→ EXERCISE DETAILS
Every line of the entries below that carries the string "free" should be copied.

(Items from a dataset)

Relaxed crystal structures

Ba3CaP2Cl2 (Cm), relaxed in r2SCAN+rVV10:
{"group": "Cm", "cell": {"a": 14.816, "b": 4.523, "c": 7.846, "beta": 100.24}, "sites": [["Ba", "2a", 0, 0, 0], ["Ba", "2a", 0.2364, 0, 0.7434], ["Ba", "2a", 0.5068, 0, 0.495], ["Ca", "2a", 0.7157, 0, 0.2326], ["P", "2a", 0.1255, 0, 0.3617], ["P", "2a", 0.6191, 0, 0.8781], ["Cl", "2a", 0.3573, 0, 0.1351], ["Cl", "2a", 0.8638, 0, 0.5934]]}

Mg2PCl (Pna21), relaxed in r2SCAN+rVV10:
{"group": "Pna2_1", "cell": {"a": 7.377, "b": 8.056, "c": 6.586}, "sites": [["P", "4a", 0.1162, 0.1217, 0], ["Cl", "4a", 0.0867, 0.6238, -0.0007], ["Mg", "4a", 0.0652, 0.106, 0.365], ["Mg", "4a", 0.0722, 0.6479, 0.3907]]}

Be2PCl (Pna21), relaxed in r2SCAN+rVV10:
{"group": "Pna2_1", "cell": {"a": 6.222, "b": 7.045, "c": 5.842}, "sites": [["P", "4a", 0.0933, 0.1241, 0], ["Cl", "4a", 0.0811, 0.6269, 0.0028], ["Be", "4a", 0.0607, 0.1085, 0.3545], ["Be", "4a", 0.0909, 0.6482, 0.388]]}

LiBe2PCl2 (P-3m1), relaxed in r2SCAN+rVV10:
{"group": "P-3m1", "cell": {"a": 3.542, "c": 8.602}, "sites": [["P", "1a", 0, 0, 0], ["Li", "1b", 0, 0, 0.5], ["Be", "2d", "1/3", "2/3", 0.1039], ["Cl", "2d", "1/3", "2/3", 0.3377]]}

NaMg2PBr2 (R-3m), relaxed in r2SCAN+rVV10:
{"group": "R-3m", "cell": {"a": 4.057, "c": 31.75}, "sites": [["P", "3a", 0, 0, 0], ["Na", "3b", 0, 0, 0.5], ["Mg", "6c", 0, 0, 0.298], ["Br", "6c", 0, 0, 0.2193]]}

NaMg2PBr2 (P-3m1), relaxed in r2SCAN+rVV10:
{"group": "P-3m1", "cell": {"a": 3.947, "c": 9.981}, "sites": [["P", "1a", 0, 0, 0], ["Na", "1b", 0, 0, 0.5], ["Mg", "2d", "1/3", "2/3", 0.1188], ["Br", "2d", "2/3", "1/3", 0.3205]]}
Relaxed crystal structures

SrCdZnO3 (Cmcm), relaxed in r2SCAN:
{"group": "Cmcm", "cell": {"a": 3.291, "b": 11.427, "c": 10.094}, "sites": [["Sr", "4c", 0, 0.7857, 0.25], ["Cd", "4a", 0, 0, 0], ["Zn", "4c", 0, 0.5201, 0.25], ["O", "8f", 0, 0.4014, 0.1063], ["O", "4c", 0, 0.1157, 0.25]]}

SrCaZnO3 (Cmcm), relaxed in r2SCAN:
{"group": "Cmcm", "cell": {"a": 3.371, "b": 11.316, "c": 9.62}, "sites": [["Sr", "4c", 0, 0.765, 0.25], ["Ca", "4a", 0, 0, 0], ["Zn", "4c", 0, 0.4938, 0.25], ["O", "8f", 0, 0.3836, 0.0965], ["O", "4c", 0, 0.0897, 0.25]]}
--
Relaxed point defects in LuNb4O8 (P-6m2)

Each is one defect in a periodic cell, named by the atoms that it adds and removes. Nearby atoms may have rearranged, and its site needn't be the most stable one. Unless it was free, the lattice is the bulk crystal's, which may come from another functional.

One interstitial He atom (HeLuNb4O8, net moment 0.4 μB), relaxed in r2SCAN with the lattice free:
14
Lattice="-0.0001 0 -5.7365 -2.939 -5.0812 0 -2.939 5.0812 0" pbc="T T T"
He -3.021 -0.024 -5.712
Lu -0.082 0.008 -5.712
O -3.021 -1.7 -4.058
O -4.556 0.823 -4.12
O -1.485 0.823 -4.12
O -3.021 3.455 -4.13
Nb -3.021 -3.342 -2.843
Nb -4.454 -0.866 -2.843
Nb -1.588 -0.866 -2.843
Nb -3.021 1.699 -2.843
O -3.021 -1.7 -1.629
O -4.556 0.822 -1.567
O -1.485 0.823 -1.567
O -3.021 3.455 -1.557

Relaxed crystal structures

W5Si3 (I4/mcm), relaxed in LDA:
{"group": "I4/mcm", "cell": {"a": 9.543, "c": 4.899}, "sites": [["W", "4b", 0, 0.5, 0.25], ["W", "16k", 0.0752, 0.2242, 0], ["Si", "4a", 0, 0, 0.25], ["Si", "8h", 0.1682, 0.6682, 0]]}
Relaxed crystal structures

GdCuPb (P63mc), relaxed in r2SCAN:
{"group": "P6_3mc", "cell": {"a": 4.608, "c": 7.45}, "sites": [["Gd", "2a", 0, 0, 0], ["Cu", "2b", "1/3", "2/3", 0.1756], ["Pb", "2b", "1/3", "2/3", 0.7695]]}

→ ANSWER
Each is one defect in a periodic cell, named by the atoms that it adds and removes. Nearby atoms may have rearranged, and its site needn't be the most stable one. Unless it was free, the lattice is the bulk crystal's, which may come from another functional.
One interstitial He atom (HeLuNb4O8, net moment 0.4 μB), relaxed in r2SCAN with the lattice free:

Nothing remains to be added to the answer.